*WHAT YOU ARE ASKED TO DO*
Repeat the stretch of entries below from the line with "Co 4.2 4.2 21.639" through the line with "Co 9.899 18.624 15.2". Include both ends and add nothing.

*DATA PROVIDED*
□ □ □ □ □ □ □

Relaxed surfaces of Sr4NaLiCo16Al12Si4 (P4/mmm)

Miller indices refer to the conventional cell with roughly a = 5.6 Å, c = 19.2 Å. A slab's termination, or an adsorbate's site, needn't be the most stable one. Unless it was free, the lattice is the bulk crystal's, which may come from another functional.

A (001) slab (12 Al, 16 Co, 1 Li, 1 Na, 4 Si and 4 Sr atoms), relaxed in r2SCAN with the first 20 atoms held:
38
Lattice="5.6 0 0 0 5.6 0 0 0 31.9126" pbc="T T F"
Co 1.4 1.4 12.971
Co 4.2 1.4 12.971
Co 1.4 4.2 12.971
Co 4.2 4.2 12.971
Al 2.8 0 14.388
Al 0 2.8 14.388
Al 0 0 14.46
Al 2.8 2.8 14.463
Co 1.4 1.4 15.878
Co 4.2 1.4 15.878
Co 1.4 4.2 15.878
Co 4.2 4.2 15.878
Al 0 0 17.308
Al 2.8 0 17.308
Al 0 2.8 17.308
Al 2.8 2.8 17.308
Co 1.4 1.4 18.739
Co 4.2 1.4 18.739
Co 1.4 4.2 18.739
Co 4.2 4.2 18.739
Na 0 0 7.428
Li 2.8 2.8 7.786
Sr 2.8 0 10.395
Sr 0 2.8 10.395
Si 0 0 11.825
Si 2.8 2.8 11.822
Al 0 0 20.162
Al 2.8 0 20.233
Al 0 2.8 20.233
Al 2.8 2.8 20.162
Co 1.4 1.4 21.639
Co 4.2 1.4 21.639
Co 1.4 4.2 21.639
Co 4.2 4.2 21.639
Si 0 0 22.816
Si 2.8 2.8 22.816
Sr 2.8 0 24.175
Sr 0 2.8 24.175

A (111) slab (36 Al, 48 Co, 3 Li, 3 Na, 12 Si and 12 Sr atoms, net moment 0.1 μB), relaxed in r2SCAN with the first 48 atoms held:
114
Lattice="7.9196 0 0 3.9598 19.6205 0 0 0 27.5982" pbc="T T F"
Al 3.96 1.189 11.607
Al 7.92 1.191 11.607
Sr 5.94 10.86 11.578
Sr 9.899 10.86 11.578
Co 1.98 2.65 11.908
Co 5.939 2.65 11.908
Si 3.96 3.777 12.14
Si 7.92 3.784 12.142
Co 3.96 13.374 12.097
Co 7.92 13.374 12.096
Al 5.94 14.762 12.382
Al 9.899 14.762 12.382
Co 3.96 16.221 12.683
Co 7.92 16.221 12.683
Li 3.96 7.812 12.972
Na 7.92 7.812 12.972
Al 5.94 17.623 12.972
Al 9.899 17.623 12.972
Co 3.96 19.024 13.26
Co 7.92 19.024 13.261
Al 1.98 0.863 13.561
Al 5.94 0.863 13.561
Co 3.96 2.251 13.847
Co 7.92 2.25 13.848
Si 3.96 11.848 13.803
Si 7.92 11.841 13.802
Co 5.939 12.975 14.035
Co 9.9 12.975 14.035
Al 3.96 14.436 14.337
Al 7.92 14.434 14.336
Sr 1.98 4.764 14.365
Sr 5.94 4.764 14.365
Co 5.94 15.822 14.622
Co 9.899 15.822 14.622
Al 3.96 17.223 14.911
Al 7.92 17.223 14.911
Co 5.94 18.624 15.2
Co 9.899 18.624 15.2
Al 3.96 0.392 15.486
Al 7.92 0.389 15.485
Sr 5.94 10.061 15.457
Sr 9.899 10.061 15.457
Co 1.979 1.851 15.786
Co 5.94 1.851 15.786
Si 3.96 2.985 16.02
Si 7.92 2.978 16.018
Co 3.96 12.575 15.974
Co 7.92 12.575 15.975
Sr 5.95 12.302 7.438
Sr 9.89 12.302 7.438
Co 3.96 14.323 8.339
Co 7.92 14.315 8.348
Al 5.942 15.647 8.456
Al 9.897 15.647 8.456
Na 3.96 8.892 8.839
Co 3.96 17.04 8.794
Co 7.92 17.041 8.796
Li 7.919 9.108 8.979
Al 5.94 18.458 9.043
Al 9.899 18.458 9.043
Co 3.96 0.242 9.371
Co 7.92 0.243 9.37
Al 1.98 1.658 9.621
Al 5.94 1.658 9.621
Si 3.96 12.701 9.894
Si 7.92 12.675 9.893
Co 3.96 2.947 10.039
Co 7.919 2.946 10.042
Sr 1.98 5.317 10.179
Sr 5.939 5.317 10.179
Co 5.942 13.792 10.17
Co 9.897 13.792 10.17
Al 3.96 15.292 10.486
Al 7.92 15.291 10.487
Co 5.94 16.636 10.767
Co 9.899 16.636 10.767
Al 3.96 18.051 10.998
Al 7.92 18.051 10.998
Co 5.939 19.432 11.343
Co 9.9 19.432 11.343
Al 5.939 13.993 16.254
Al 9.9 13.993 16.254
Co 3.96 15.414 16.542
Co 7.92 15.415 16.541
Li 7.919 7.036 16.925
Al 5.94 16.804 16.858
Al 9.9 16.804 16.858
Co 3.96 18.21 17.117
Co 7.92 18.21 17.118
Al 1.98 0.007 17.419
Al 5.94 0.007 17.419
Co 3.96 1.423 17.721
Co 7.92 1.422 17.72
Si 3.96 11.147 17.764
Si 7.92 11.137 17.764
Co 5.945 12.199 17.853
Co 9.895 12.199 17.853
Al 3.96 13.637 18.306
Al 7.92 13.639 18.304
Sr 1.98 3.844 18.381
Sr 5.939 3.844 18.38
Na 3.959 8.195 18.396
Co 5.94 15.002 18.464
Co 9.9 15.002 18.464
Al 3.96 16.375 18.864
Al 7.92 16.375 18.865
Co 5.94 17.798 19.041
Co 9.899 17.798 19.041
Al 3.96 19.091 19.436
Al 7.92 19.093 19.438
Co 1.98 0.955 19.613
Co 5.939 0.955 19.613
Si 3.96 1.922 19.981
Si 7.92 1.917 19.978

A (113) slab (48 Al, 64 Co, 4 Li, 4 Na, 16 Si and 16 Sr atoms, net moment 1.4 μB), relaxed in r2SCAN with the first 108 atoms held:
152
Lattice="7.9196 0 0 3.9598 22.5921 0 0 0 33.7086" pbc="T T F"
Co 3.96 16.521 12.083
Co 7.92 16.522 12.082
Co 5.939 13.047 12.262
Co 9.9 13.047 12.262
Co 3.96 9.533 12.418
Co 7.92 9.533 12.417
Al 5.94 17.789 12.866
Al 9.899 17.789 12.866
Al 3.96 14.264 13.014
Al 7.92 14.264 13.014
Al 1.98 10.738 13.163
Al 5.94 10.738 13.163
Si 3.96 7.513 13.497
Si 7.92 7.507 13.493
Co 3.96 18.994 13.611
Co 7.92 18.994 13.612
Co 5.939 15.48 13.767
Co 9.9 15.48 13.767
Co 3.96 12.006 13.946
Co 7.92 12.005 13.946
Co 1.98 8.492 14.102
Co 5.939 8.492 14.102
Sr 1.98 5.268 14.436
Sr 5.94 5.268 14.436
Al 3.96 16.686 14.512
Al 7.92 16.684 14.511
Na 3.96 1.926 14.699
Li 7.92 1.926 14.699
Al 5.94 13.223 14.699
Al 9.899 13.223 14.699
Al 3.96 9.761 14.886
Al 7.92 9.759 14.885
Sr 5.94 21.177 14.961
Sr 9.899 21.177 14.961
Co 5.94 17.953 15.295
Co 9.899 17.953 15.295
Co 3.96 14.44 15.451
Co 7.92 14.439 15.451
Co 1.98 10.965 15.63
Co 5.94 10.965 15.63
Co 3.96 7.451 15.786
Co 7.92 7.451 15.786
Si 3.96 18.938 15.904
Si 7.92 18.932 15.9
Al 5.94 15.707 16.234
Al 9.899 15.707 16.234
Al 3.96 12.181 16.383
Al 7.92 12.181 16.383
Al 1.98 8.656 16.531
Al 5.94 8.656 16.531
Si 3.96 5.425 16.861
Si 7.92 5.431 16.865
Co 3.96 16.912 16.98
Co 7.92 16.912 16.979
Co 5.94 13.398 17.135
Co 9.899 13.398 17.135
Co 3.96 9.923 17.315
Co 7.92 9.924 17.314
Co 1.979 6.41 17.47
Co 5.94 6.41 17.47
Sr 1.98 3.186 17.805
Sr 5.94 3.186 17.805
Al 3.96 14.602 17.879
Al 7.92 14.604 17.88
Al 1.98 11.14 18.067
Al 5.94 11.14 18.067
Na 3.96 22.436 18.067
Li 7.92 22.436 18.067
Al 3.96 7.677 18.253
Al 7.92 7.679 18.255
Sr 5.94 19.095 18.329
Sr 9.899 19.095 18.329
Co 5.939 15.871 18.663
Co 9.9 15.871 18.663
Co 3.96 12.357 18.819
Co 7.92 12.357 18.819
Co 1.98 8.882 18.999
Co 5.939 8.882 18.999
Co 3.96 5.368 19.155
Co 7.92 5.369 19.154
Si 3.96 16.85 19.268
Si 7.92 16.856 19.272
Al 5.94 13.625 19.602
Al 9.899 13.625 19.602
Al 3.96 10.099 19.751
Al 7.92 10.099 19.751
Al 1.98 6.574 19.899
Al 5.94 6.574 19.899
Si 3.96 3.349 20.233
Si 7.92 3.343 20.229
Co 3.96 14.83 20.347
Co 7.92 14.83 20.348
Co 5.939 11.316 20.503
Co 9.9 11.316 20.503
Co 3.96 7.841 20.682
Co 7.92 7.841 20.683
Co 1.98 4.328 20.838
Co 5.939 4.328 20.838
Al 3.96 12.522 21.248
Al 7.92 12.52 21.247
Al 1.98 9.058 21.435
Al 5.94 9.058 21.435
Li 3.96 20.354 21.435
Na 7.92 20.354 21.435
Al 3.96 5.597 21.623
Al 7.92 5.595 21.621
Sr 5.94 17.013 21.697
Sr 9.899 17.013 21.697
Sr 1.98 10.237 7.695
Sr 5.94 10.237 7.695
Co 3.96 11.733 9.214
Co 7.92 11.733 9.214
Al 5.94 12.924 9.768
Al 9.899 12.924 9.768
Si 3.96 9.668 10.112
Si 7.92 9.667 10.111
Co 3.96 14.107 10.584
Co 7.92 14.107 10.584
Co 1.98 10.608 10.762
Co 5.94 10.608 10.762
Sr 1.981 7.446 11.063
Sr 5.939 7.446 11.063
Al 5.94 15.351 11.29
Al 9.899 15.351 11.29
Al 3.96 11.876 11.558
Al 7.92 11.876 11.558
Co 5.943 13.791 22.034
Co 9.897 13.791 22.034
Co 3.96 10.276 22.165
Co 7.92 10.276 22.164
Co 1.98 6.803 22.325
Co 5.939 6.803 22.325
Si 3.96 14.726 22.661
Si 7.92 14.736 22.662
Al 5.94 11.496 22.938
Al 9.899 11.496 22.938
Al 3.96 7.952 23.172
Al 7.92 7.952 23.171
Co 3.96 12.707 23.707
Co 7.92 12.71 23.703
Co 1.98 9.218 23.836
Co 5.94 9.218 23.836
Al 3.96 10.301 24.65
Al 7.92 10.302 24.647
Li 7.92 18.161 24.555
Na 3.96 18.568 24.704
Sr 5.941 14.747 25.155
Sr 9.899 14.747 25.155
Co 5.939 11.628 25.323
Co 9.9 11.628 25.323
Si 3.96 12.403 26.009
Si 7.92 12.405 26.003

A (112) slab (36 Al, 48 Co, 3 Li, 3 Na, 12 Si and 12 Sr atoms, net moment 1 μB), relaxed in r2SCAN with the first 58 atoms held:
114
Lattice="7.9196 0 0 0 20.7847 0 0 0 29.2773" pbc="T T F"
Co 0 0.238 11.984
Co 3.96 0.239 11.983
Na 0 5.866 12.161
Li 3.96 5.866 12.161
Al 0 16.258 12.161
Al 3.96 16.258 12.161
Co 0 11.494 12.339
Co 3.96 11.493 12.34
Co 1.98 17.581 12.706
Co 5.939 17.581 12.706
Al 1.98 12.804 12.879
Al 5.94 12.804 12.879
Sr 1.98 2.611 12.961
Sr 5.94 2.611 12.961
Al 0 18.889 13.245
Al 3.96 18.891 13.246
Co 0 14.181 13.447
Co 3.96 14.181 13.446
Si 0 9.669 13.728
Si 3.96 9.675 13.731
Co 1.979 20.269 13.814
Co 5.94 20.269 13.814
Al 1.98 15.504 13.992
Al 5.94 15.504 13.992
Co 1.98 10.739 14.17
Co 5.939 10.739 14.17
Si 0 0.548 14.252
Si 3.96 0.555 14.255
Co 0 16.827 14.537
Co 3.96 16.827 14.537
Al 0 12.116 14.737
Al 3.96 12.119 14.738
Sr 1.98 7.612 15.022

□ □ □ □ □ □ □

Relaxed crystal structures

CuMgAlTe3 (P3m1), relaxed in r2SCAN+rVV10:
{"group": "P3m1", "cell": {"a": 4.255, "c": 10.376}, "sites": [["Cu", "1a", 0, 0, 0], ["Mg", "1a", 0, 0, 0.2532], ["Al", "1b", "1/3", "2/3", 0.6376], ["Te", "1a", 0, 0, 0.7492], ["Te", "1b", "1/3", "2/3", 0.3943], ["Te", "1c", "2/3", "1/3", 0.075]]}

□ □ □ □ □ □ □

*PROBLEM SOLUTION*
Co 4.2 4.2 21.639
Si 0 0 22.816
Si 2.8 2.8 22.816
Sr 2.8 0 24.175
Sr 0 2.8 24.175

A (111) slab (36 Al, 48 Co, 3 Li, 3 Na, 12 Si and 12 Sr atoms, net moment 0.1 μB), relaxed in r2SCAN with the first 48 atoms held:
114
Lattice="7.9196 0 0 3.9598 19.6205 0 0 0 27.5982" pbc="T T F"
Al 3.96 1.189 11.607
Al 7.92 1.191 11.607
Sr 5.94 10.86 11.578
Sr 9.899 10.86 11.578
Co 1.98 2.65 11.908
Co 5.939 2.65 11.908
Si 3.96 3.777 12.14
Si 7.92 3.784 12.142
Co 3.96 13.374 12.097
Co 7.92 13.374 12.096
Al 5.94 14.762 12.382
Al 9.899 14.762 12.382
Co 3.96 16.221 12.683
Co 7.92 16.221 12.683
Li 3.96 7.812 12.972
Na 7.92 7.812 12.972
Al 5.94 17.623 12.972
Al 9.899 17.623 12.972
Co 3.96 19.024 13.26
Co 7.92 19.024 13.261
Al 1.98 0.863 13.561
Al 5.94 0.863 13.561
Co 3.96 2.251 13.847
Co 7.92 2.25 13.848
Si 3.96 11.848 13.803
Si 7.92 11.841 13.802
Co 5.939 12.975 14.035
Co 9.9 12.975 14.035
Al 3.96 14.436 14.337
Al 7.92 14.434 14.336
Sr 1.98 4.764 14.365
Sr 5.94 4.764 14.365
Co 5.94 15.822 14.622
Co 9.899 15.822 14.622
Al 3.96 17.223 14.911
Al 7.92 17.223 14.911
Co 5.94 18.624 15.2
Co 9.899 18.624 15.2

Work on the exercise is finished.